- _Assignment_:
The exercise asks for every line of the data to be reproduced exactly.

○ ○ ○ ○ ○

Bi6Te3S5 [Cm] was studied in N12 (remark: doubtful: it includes the strain energy of another functional's geometry), where its ΔH_mix relative to Bi3Te4 (R-3m) and Bi3S4 (R-3m) equals 9.143 meV atom⁻¹.

Within PBEsol, intermetallic BaIn2Ir4Sn4(001) surface [I-42m] (9.6 Å film) is found to have a surface formation energy of 1.37 J/m².

The point defect Si_Al in zirconium niobium aluminum carbide ZrNbAlC [P-3m1] (1 in 8) was studied in r²SCAN, where its unit-cell parameter a equals 3.214 Å, its lattice parameter c equals 14.11 Å, its average distance from the dopant site to its 12 nearest neighbors equals 3.056 Å and its relative variation of the volume per atom equals -0.799 %.

The (100) surface of HfTi2Ga2 [P4/mbm] (7.2 Å film) was studied in r²SCAN, where its workfunction equals 4.02 eV.

A 2D sheet of rhodium gallium selenide RhGaSe3 [P21/m] (1 layer) was studied in rVV10, where its E_form equals -0.35 eV atom⁻¹.

Within PBEsol, intermetallic RhPt2Cu2Ni3 [C2/m] is found to have an atomic volume of 12.3 A^3/atom.

Within HSE06, intermetallic BaSr2In3(110) surface [P4/mmm] (8.6 Å film) is found to have a workfunction of 3.13 eV.

Within HSE06, Ba3GeO [I4/mcm] is found to have an E_form of -1.40 eV atom⁻¹.

Within DSH, the point defect Cl_O (next to 2 Sc) in lanthanum scandium oxide La3ScO6 [Amm2] (1 in 18) is found to have a total spin moment m_s of the cell of 1 Bohr magnetons and a largest on-site spin moment of 0.142 Bohr magnetons.

Within PBEsol, the (001) surface of IrAsTe [P213] (12.3 Å film) is found to have a computed VBM–CBM gap of 0.30 eV.

Bi substituting for W in delta-WN [P-6m2] (1 in 18) was studied in AM05 (remark: doubtful: it includes the strain energy of another functional's geometry), where its substitution energy equals 4.35 eV.

Within HSE06, the point defect Au_Cd (site 2 of 3) in ordered Mg0.125Cd0.875O [P3m1] (1 in 21) (remark: doubtful: it includes the strain energy of another functional's geometry) is found to have a substitution energy of 3.64 eV.

Within PBEsol, Mg2Zn2Sn3HgTe8 [C2] is found to have an atomic volume of 36.0 A^3/atom.

Si substituting for Sn (11-fold site) in Sc2Rh3Sn2 [R3m] (1 in 8) was studied in PBEsol, where its electronic DOS in a window of about ±0.4 eV centered on the Fermi energy equals 0.443 states/eV per atom.

Within r2SCAN+rVV10, the point defect N_i[0] in magnesium hafnium titanium nitride Mg3HfTi2N6 [C2/m] (48-atom cell, from the pure elements) (remark: doubtful: it includes the strain energy of another functional's geometry) is found to have a formation energy E_f of 3.58 eV.

Within r2SCAN+SOC, ZrPo(10-10) surface [P63/mmc] (16.3 Å film) is found to have an electronic DOS in a window of about ±0.2 eV centered on the Fermi energy of 0.594 states/eV per atom.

○ ○ ○ ○ ○

- _Result_:
Bi6Te3S5 [Cm] was studied in N12 (remark: doubtful: it includes the strain energy of another functional's geometry), where its ΔH_mix relative to Bi3Te4 (R-3m) and Bi3S4 (R-3m) equals 9.143 meV atom⁻¹.

Within PBEsol, intermetallic BaIn2Ir4Sn4(001) surface [I-42m] (9.6 Å film) is found to have a surface formation energy of 1.37 J/m².

The point defect Si_Al in zirconium niobium aluminum carbide ZrNbAlC [P-3m1] (1 in 8) was studied in r²SCAN, where its unit-cell parameter a equals 3.214 Å, its lattice parameter c equals 14.11 Å, its average distance from the dopant site to its 12 nearest neighbors equals 3.056 Å and its relative variation of the volume per atom equals -0.799 %.

The (100) surface of HfTi2Ga2 [P4/mbm] (7.2 Å film) was studied in r²SCAN, where its workfunction equals 4.02 eV.

A 2D sheet of rhodium gallium selenide RhGaSe3 [P21/m] (1 layer) was studied in rVV10, where its E_form equals -0.35 eV atom⁻¹.

Within PBEsol, intermetallic RhPt2Cu2Ni3 [C2/m] is found to have an atomic volume of 12.3 A^3/atom.

Within HSE06, intermetallic BaSr2In3(110) surface [P4/mmm] (8.6 Å film) is found to have a workfunction of 3.13 eV.

Within HSE06, Ba3GeO [I4/mcm] is found to have an E_form of -1.40 eV atom⁻¹.

Within DSH, the point defect Cl_O (next to 2 Sc) in lanthanum scandium oxide La3ScO6 [Amm2] (1 in 18) is found to have a total spin moment m_s of the cell of 1 Bohr magnetons and a largest on-site spin moment of 0.142 Bohr magnetons.

Within PBEsol, the (001) surface of IrAsTe [P213] (12.3 Å film) is found to have a computed VBM–CBM gap of 0.30 eV.

Bi substituting for W in delta-WN [P-6m2] (1 in 18) was studied in AM05 (remark: doubtful: it includes the strain energy of another functional's geometry), where its substitution energy equals 4.35 eV.

Within HSE06, the point defect Au_Cd (site 2 of 3) in ordered Mg0.125Cd0.875O [P3m1] (1 in 21) (remark: doubtful: it includes the strain energy of another functional's geometry) is found to have a substitution energy of 3.64 eV.

Within PBEsol, Mg2Zn2Sn3HgTe8 [C2] is found to have an atomic volume of 36.0 A^3/atom.

Si substituting for Sn (11-fold site) in Sc2Rh3Sn2 [R3m] (1 in 8) was studied in PBEsol, where its electronic DOS in a window of about ±0.4 eV centered on the Fermi energy equals 0.443 states/eV per atom.

Within r2SCAN+rVV10, the point defect N_i[0] in magnesium hafnium titanium nitride Mg3HfTi2N6 [C2/m] (48-atom cell, from the pure elements) (remark: doubtful: it includes the strain energy of another functional's geometry) is found to have a formation energy E_f of 3.58 eV.

Within r2SCAN+SOC, ZrPo(10-10) surface [P63/mmc] (16.3 Å film) is found to have an electronic DOS in a window of about ±0.2 eV centered on the Fermi energy of 0.594 states/eV per atom.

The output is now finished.